• _Problem to solve_
Set down word for word each line from the start of the listing through the line that contains "We ran ωB97M-V//ωB97X-D3(BJ) on gaseous Ir(PH3)", both included.

• _Data_
Simulation summary

We ran r2SCAN-D4//ωB97X-D3(BJ) on gaseous Mo(MeCp)(CO)(NO) (name: carbonyl(methylcyclopentadienyl)(nitrosyl)molybdenum) (remark: not checked against measurements; the double hybrid and the other functionals disagree) and found that its vertical ionization energy is 7.06 eV and its adiabatic ionization energy is 7.00 eV.
When gaseous GaMeF (name: fluoro(methyl)gallium) is calculated with B2GP-PLYP-D3(BJ)//ωB97X-D3(BJ) (remark: not checked against measurements), the vertical ionization energy is 8.34 eV, the adiabatic ionization energy is 7.25 eV, the vertical electron affinity is 1.23 eV, the adiabatic electron affinity is 1.59 eV and the anion vertical detachment energy is 1.82 eV.
When gaseous SiMe3(nBu) (name: butyltrimethylsilane) is calculated with r2SCAN-D4//ωB97X-D3(BJ) (remark: not checked against measurements), the vertical ionization energy is 9.20 eV and the adiabatic ionization energy is 8.39 eV.
We ran ωB97M-V//ωB97X-D3(BJ) on gaseous Si(O)Me (name: methyloxosilicon) (remark: not checked against measurements) and found that its vertical ionization energy is 8.90 eV, its adiabatic ionization energy is 8.09 eV, its vertical electron affinity is 1.63 eV, its adiabatic electron affinity is 1.92 eV and its anion vertical detachment energy is 2.04 eV.
We ran ωB97M-V//ωB97X-D3(BJ) on gaseous Ir(PH3) (name: (phosphine)iridium) (remark: not checked against measurements) and found that its vertical ionization energy is 7.40 eV, its adiabatic ionization energy is 7.26 eV and its vertical electron affinity is 0.41 eV.
When gaseous MoCl3(OEt) (name: trichloro(ethoxo)molybdenum) is calculated with ωB97M-V//ωB97X-D3(BJ) (remark: not checked against measurements), the vertical ionization energy is 8.48 eV, the adiabatic ionization energy is 8.08 eV, the vertical electron affinity is 1.47 eV, the adiabatic electron affinity is 2.49 eV and the anion vertical detachment energy is 3.34 eV.
When gaseous Mo(O2CH)3 (name: tris(formato)molybdenum) is calculated with B2GP-PLYP-D3(BJ)//ωB97X-D3(BJ) (remark: not checked against measurements), the vertical ionization energy is 8.79 eV, the adiabatic ionization energy is 8.05 eV, the vertical electron affinity is 0.29 eV, the adiabatic electron affinity is 1.26 eV and the anion vertical detachment energy is 3.38 eV.
When gaseous Al(NEt2)2 (name: bis(diethylamido)aluminium) is calculated with PBE0-D3(BJ)//ωB97X-D3(BJ) (remark: not checked against measurements), the vertical ionization energy is 6.80 eV, the adiabatic ionization energy is 5.48 eV, the vertical electron affinity is 0.53 eV, the adiabatic electron affinity is 1.11 eV and the anion vertical detachment energy is 1.43 eV.
We ran r2SCAN-D4//ωB97X-D3(BJ) on gaseous C2F5Cl (name: chloropentafluoroethane) (remark: this method's mean absolute error is over its lab check's limit) and found that its vertical ionization energy is 12.37 eV.
We ran B2GP-PLYP-D3(BJ)//ωB97X-D3(BJ) on gaseous IMe (name: 1,3-dimethylimidazol-2-ylidene) and found that its vertical ionization energy is 8.10 eV and its adiabatic ionization energy is 7.69 eV.
When gaseous SiCl(NH2)2 (name: diamidochlorosilicon) is calculated with CCSD(T)//ωB97X-D3(BJ) (remark: not checked against measurements), the vertical ionization energy is 7.77 eV, the adiabatic ionization energy is 6.16 eV, the vertical electron affinity is 0.72 eV, the adiabatic electron affinity is 1.59 eV and the anion vertical detachment energy is 2.85 eV.
We ran PBE0-D3(BJ)//ωB97X-D3(BJ) on gaseous AlMe2 (name: dimethylaluminium) (remark: not checked against measurements) and found that its vertical ionization energy is 7.05 eV, its vertical electron affinity is 0.50 eV, its adiabatic electron affinity is 0.77 eV and its anion vertical detachment energy is 1.00 eV.
We ran r2SCAN-D4//ωB97X-D3(BJ) on gaseous InF2(NH2) (name: amidodifluoroindium) (remark: not checked against measurements) and found that its vertical ionization energy is 10.49 eV, its adiabatic ionization energy is 9.61 eV, its vertical electron affinity is 0.73 eV, its adiabatic electron affinity is 1.75 eV and its anion vertical detachment energy is 2.87 eV.
We ran B2GP-PLYP-D3(BJ)//ωB97X-D3(BJ) on gaseous RuO3F (name: fluorotrioxoruthenium) (remark: not checked against measurements; the double hybrid and the other functionals disagree) and found that its vertical ionization energy is 9.21 eV and its adiabatic ionization energy is 9.08 eV.
When gaseous SiHF2Cl (name: chlorodifluorosilane) is calculated with CCSD(T)//ωB97X-D3(BJ), the vertical ionization energy is 12.88 eV and the adiabatic ionization energy is 12.21 eV.
When gaseous ZnHF (name: fluorohydridozinc) is calculated with CCSD(T)//ωB97X-D3(BJ) (remark: not checked against measurements), the vertical ionization energy is 12.65 eV, the adiabatic ionization energy is 12.17 eV, the adiabatic electron affinity is 0.00 eV and the anion vertical detachment energy is 1.01 eV.
We ran B2GP-PLYP-D3(BJ)//ωB97X-D3(BJ) on gaseous GeMe2(OH)2 (name: dihydroxydimethylgermane) (remark: not checked against measurements) and found that its vertical ionization energy is 10.52 eV and its adiabatic ionization energy is 9.53 eV.
When gaseous HfCl4(NMe3) (name: tetrachloro(trimethylamine)hafnium) is calculated with PBE0-D3(BJ)//ωB97X-D3(BJ) (remark: not checked against measurements), the vertical ionization energy is 10.25 eV, the adiabatic ionization energy (the cation is in loosely held pieces) is 8.28 eV, the vertical electron affinity is 0.29 eV, the adiabatic electron affinity is 0.62 eV and the anion vertical detachment energy is 1.40 eV.
We ran r2SCAN-D4//ωB97X-D3(BJ) on gaseous GeH(SiH3) (name: hydrido(silyl)germanium) (remark: this method's mean absolute error is over its lab check's limit) and found that its vertical ionization energy is 8.70 eV.
We ran ωB97M-V//ωB97X-D3(BJ) on gaseous Me2SO2 (name: dimethyl sulfone) and found that its vertical ionization energy is 10.86 eV and its adiabatic ionization energy is 10.49 eV.
We ran CCSD(T)//ωB97X-D3(BJ) on gaseous SnH3I (name: trihydridoiodotin) (remark: not checked against measurements) and found that its vertical ionization energy is 9.50 eV, its adiabatic ionization energy is 9.16 eV and its adiabatic electron affinity is 0.87 eV.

• _Result for this task_
Simulation summary

We ran r2SCAN-D4//ωB97X-D3(BJ) on gaseous Mo(MeCp)(CO)(NO) (name: carbonyl(methylcyclopentadienyl)(nitrosyl)molybdenum) (remark: not checked against measurements; the double hybrid and the other functionals disagree) and found that its vertical ionization energy is 7.06 eV and its adiabatic ionization energy is 7.00 eV.
When gaseous GaMeF (name: fluoro(methyl)gallium) is calculated with B2GP-PLYP-D3(BJ)//ωB97X-D3(BJ) (remark: not checked against measurements), the vertical ionization energy is 8.34 eV, the adiabatic ionization energy is 7.25 eV, the vertical electron affinity is 1.23 eV, the adiabatic electron affinity is 1.59 eV and the anion vertical detachment energy is 1.82 eV.
When gaseous SiMe3(nBu) (name: butyltrimethylsilane) is calculated with r2SCAN-D4//ωB97X-D3(BJ) (remark: not checked against measurements), the vertical ionization energy is 9.20 eV and the adiabatic ionization energy is 8.39 eV.
We ran ωB97M-V//ωB97X-D3(BJ) on gaseous Si(O)Me (name: methyloxosilicon) (remark: not checked against measurements) and found that its vertical ionization energy is 8.90 eV, its adiabatic ionization energy is 8.09 eV, its vertical electron affinity is 1.63 eV, its adiabatic electron affinity is 1.92 eV and its anion vertical detachment energy is 2.04 eV.
We ran ωB97M-V//ωB97X-D3(BJ) on gaseous Ir(PH3) (name: (phosphine)iridium) (remark: not checked against measurements) and found that its vertical ionization energy is 7.40 eV, its adiabatic ionization energy is 7.26 eV and its vertical electron affinity is 0.41 eV.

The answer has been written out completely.